Exercise prompt:
Copy word for word the lines from the start of the records through the line that contains "the 11 sites", both included.

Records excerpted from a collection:
::::::::::

First-principles data

DFT-r2SCAN gives Ti<sub>4</sub>Th<sub>3</sub>La<sub>5</sub>N<sub>14</sub> (No. 99) a ρ of 7.59 g/cm^3, an energy above the convex hull of competing phases of 35 meV per atom, an energy of cohesion of 6.52 eV/atom and a DOS(E<sub>F</sub>) of 0.08 per eV per atom.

Simulation summary

At the PBE level, tantalum pentoxide (Cm, no. 8) (uniaxially strained by -1.6% along [001]) shows an a-axis lattice constant of 12.75 Å, a b-axis lattice constant of 7.073 Å, a c lattice constant of 7.094 Å, a crystallographic density Dx of 8.034 g/cm³, an average distance from each atom to its closest neighbor of 1.947 Å and a minimum first-shell coordination distance d_min of Ta of 1.866 Å. In the lab, unstrained Ta2O5 (phase not stated) shows a density of 8.2 g/cm³ (given as specific gravity).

Simulation summary

compound, system, functional, remark, "center of gravity of the O K-edge absorption from 528 to 548 eV (mean of the 11 sites coordinated to 1 In, 1 Ga and 1 Zn, with 1 eV broadening, energy scale calibrated to the measured ZnO peak) [eV]", "center of gravity of the O K-edge absorption from 528 to 548 eV (mean of the 7 sites coordinated to 1 In, 1 Ga and 2 Zn, with 1 eV broadening, energy scale calibrated to the measured ZnO peak) [eV]"
amorphous InGaZnO4, "random O atom, undefected", r2SCAN with a full core hole, such values missed their lab check; a learned potential made the glass, 538.55, 538.58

::::::::::

Response below:
First-principles data

DFT-r2SCAN gives Ti<sub>4</sub>Th<sub>3</sub>La<sub>5</sub>N<sub>14</sub> (No. 99) a ρ of 7.59 g/cm^3, an energy above the convex hull of competing phases of 35 meV per atom, an energy of cohesion of 6.52 eV/atom and a DOS(E<sub>F</sub>) of 0.08 per eV per atom.

Simulation summary

At the PBE level, tantalum pentoxide (Cm, no. 8) (uniaxially strained by -1.6% along [001]) shows an a-axis lattice constant of 12.75 Å, a b-axis lattice constant of 7.073 Å, a c lattice constant of 7.094 Å, a crystallographic density Dx of 8.034 g/cm³, an average distance from each atom to its closest neighbor of 1.947 Å and a minimum first-shell coordination distance d_min of Ta of 1.866 Å. In the lab, unstrained Ta2O5 (phase not stated) shows a density of 8.2 g/cm³ (given as specific gravity).

Simulation summary

compound, system, functional, remark, "center of gravity of the O K-edge absorption from 528 to 548 eV (mean of the 11 sites coordinated to 1 In, 1 Ga and 1 Zn, with 1 eV broadening, energy scale calibrated to the measured ZnO peak) [eV]", "center of gravity of the O K-edge absorption from 528 to 548 eV (mean of the 7 sites coordinated to 1 In, 1 Ga and 2 Zn, with 1 eV broadening, energy scale calibrated to the measured ZnO peak) [eV]"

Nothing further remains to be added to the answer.